### WHAT TO PRODUCE
Find each line below that includes "study", then copy it.

### DATASET ENTRIES
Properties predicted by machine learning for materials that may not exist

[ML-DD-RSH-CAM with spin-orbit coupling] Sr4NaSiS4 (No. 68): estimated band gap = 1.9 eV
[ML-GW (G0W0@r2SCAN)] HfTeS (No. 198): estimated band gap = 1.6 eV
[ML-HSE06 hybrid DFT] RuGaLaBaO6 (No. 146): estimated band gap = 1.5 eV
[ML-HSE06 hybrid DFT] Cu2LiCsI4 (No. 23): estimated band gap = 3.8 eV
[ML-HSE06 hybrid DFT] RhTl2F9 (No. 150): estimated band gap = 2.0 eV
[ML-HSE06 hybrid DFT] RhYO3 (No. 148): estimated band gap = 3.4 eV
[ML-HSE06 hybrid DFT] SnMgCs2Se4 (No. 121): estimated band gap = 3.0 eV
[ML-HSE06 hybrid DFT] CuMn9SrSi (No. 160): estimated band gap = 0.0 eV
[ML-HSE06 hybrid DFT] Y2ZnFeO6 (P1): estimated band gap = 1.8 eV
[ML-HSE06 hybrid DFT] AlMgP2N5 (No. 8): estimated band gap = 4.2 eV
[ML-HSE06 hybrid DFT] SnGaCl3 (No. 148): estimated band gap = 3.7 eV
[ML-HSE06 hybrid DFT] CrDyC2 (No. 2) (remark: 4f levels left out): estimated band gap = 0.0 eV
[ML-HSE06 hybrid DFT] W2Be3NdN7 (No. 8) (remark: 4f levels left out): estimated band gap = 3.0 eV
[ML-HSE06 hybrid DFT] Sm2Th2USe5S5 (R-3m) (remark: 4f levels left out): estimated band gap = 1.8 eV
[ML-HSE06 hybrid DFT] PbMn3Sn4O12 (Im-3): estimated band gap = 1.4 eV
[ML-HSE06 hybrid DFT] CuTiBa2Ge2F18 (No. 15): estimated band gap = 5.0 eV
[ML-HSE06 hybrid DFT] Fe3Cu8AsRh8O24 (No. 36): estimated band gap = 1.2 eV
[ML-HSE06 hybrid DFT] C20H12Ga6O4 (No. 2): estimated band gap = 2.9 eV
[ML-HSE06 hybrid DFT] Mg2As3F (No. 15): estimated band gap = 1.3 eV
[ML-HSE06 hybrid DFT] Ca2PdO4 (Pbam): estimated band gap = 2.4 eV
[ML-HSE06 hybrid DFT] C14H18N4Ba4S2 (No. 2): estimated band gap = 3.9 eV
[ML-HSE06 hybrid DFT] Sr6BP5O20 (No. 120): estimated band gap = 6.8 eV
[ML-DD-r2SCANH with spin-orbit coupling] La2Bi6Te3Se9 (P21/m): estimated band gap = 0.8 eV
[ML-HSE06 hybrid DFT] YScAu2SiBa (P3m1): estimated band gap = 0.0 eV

...

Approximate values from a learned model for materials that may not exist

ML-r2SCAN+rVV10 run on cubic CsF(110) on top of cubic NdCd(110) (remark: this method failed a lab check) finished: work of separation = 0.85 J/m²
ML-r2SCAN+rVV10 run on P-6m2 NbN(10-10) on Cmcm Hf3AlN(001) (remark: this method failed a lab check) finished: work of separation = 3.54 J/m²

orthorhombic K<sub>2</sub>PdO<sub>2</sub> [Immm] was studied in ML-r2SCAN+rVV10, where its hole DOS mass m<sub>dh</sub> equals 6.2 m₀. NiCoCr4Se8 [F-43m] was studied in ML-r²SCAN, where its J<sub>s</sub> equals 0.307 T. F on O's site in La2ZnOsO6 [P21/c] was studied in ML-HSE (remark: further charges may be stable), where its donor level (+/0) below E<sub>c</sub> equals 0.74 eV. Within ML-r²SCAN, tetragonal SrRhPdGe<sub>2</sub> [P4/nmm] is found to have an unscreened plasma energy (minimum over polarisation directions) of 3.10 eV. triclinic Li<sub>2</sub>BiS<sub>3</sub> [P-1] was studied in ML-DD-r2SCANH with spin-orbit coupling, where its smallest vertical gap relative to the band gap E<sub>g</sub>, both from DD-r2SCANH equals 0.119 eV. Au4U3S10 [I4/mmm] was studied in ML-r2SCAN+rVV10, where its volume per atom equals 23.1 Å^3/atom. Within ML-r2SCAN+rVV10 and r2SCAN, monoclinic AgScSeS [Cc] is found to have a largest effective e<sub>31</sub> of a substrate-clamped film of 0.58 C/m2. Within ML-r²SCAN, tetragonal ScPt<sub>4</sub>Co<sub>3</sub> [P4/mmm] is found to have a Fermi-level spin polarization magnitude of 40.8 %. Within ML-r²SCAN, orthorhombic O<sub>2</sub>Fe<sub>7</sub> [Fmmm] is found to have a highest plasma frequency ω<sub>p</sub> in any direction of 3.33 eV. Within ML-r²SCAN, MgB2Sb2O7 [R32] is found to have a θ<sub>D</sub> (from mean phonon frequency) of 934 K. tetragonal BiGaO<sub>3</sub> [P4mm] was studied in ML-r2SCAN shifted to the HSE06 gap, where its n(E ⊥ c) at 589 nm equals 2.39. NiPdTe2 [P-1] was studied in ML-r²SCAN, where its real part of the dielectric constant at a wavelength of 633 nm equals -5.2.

* * *

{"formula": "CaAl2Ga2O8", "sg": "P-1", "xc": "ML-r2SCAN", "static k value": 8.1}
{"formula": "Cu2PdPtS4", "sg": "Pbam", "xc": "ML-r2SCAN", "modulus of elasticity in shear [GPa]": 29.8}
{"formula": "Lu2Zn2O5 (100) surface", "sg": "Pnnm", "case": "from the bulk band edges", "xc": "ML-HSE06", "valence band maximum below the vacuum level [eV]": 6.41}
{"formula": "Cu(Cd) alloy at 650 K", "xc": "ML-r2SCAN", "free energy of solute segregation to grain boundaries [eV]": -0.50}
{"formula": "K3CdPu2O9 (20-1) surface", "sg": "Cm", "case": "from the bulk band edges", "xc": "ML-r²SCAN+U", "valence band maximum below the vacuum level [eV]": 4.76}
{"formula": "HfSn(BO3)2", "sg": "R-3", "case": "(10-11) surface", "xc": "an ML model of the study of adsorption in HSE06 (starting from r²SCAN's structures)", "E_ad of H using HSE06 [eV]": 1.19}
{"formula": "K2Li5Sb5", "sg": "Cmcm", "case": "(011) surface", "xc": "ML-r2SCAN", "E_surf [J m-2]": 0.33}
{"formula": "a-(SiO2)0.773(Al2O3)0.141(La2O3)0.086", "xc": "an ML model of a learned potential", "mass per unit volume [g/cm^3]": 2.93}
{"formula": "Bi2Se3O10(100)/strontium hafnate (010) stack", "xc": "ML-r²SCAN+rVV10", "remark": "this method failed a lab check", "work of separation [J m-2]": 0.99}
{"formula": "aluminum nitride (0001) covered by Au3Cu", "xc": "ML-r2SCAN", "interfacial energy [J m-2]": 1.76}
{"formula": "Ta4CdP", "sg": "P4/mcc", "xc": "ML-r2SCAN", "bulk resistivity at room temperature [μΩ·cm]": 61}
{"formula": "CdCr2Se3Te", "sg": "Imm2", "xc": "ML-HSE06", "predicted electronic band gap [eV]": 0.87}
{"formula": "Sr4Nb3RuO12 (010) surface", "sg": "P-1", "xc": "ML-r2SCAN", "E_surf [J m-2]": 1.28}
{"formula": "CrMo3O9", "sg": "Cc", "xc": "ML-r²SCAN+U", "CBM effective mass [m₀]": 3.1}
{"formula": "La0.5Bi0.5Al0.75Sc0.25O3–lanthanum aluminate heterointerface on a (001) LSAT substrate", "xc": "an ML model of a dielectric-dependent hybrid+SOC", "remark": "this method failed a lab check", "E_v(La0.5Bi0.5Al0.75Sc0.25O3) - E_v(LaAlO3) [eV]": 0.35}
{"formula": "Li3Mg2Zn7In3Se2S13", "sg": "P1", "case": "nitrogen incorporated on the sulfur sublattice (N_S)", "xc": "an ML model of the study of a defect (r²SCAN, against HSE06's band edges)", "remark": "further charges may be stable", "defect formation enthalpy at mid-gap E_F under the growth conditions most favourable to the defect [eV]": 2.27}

### COMPLETED EXERCISE
{"formula": "HfSn(BO3)2", "sg": "R-3", "case": "(10-11) surface", "xc": "an ML model of the study of adsorption in HSE06 (starting from r²SCAN's structures)", "E_ad of H using HSE06 [eV]": 1.19}
{"formula": "Li3Mg2Zn7In3Se2S13", "sg": "P1", "case": "nitrogen incorporated on the sulfur sublattice (N_S)", "xc": "an ML model of the study of a defect (r²SCAN, against HSE06's band edges)", "remark": "further charges may be stable", "defect formation enthalpy at mid-gap E_F under the growth conditions most favourable to the defect [eV]": 2.27}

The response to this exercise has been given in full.